→ **WHAT THIS TASK INVOLVES**
Return the run of lines below that opens with the line containing "Ta2Be4SiNi12 & I4mm, tetragonal" and closes with the line containing "Cu2CdSnTeSe3 & Cm", keeping each one exact.
[[ EXTRACTED ENTRIES, beginning ]]
compound & symmetry & case & method & remark & result \\
\hline
IrO2(110)/Ca3BN3(110) interface & - & - & ML-r2SCAN+rVV10 with HSE06 band edges & this method failed a lab check & electron barrier 1.01 eV \\
MnBaB2O5(0 0 1) & P2_1/c, monoclinic & from the bulk band edges & ML-r2SCAN+U & - & ionization energy 4.48 eV \\
TaK3S4 & Pnma, orthorhombic & - & ML-r2SCAN and r2SCAN+rVV10 & - & electronic permittivity 3.59 \\
WCaO4 & P2_1/c, monoclinic & one calcium and one oxygen atom with their lattice sites swapped, charge: 0 & ML-r2SCAN meta-GGA & - & energy to exchange two nearby atoms 7.25 eV \\
amorphous 50SnO2-28CaO-11SiO2-11WO3 (mol%) & - & - & ML-r2SCAN with HSE06's shift & a learned potential made the glass; this method failed a lab check & predicted Tauc gap 3.78 eV \\
Gd5Au2Sb & I4/mcm & (213) surface & ML-r2SCAN+rVV10 & - & surface energy 1.15 J/m² \\
Y3Si5 on a GaN(0001) substrate & - & - & ML-r2SCAN with HSE06 band edges & this method failed a lab check & electron barrier 0.61 eV \\
MoSO4·3H2O & Cc, monoclinic & - & ML-r2SCAN+U & without LO-TO splitting & highest zone-center phonon 3635 cm⁻¹ \\
Nb3PN & Cmcm & - & ML-GGA-PBEsol & - & phonon-limited resistivity at 300 K 51 μΩ cm \\
Rb3YB2O6(10-11) & R-3m, rhombohedral & from the bulk band edges & ML-r2SCAN+rVV10 & - & ionization energy 3.73 eV \\
Zn8Ca3K2Ge2As10 & P-1, triclinic & at 300 K & ML-r2SCAN meta-GGA & - & isotopically pure lattice thermal conductivity 1.37 W/(m K) \\
V3B4(001)/Ca2Pt3O8(0001) interface & - & - & ML-r2SCAN+rVV10 with HSE06 band edges & this method failed a lab check & electron barrier 0.98 eV \\
Ti2PbO6 & C2/m, monoclinic & interstitial hydrogen & ML-r2SCAN with HSE06 band edges & further charges may be stable & transition level above valence band (+1/0) 2.19 eV \\
AlPbK & P6_3mc, hexagonal & - & ML-HSE06 hybrid DFT & - & predicted band gap 0.14 eV \\
Ta2Be4SiNi12 & I4mm, tetragonal & - & ML-r2SCAN meta-GGA & - & shear modulus 102 GPa \\
BeLiP & P4/nmm, tetragonal & phosphorus-site tin & ML-HSE06 hybrid DFT & further charges may be stable & transition level above valence band (0/-1) 0.63 eV \\
GaIn2BiS6 & P2_1/m, monoclinic & sulfur-site selenium, in the growth that favours it most & ML-r2SCAN+rVV10 with HSE06 band edges & further charges may be stable & formation energy with Fermi level in mid gap 0.11 eV \\
Cu2CdSnTeSe3 & Cm & N on Se's site, in the growth that favours it most & ML-r2SCAN+rVV10 with HSE06 band edges & further charges may be stable & formation energy with Fermi level in mid gap 2.86 eV \\
Si0.90625Sn0.09375/P0.53125Sn0.46875 heterojunction grown on GaAs(001) & - & - & ML-HSE06+SOC & this method failed a lab check & hole barrier from the first layer into the second -0.09 eV \\
CuPd(110) on ZrC(001) (rock salt structure) & - & - & ML-r2SCAN+rVV10 & this method failed a lab check & work of separation 2.80 J/m² \\
amorphous S78Sn19Ga3 oxide & - & - & ML-r2SCAN+rVV10 & a learned potential made the glass & density 3.42 g/cm³ \\
a-Ti0.9Ba0.1O1.63N0.18/GaN heterojunction & - & - & ML-r2SCAN with hybrid band edges & a learned potential made the glass; this method failed a lab check & electron barrier 0.66 eV \\
In3Sc15Ge3B2Se3S10 & R3m, rhombohedral & - & ML-r2SCAN meta-GGA & - & plasma frequency 2.29 eV \\
amorphous 80.2MgO-19.8Y2O3 (mol%) & - & - & ML-r2SCAN meta-GGA & a learned potential made the glass & static dielectric constant 13.7 \\
SnFeTi2 & P2_1/m, monoclinic & - & ML-r2SCAN meta-GGA & - & plasma frequency 1.99 eV \\
GeCa3Se4 & P4/mmm, tetragonal & - & ML-r2SCAN+rVV10 & without LO-TO splitting & highest zone-center phonon 224 cm⁻¹ \\
InAs/Zn0.0625Mg0.9375Se0.5Te0.5 heterojunction grown on Hg0.125Mg0.875Se(001) & - & - & ML-HSE06+SOC & this method failed a lab check & hole barrier from the first layer into the second 0.94 eV \\
amorphous SiO2/HfO2 interface modified by an oxide layer of 75 at.% Ti and 25 at.% V on a cation basis & - & - & ML-r2SCAN meta-GGA & a learned potential made the glass; this method failed a lab check; the HfO2 is largely crystalline & threshold shift -0.172 V \\
C & P6_3/mmc, hexagonal & isolated Ga solute atom & ML-r2SCAN+rVV10 & - & heat of solution from its element 6.91 eV \\
PbCeF6 & P2/c & - & ML-r2SCAN meta-GGA & - & static dielectric constant 22.8 \\
HfN on a c-BN(110) substrate & - & - & ML-r2SCAN with HSE06 band edges & this method failed a lab check & electron barrier 3.15 eV \\
Se2NiS & P21/m & - & ML-r2SCAN meta-GGA & - & predicted band gap 0.00 eV \\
[[ EXTRACTED ENTRIES, end ]]
→ **REPLY**
Ta2Be4SiNi12 & I4mm, tetragonal & - & ML-r2SCAN meta-GGA & - & shear modulus 102 GPa \\
BeLiP & P4/nmm, tetragonal & phosphorus-site tin & ML-HSE06 hybrid DFT & further charges may be stable & transition level above valence band (0/-1) 0.63 eV \\
GaIn2BiS6 & P2_1/m, monoclinic & sulfur-site selenium, in the growth that favours it most & ML-r2SCAN+rVV10 with HSE06 band edges & further charges may be stable & formation energy with Fermi level in mid gap 0.11 eV \\
Cu2CdSnTeSe3 & Cm & N on Se's site, in the growth that favours it most & ML-r2SCAN+rVV10 with HSE06 band edges & further charges may be stable & formation energy with Fermi level in mid gap 2.86 eV \\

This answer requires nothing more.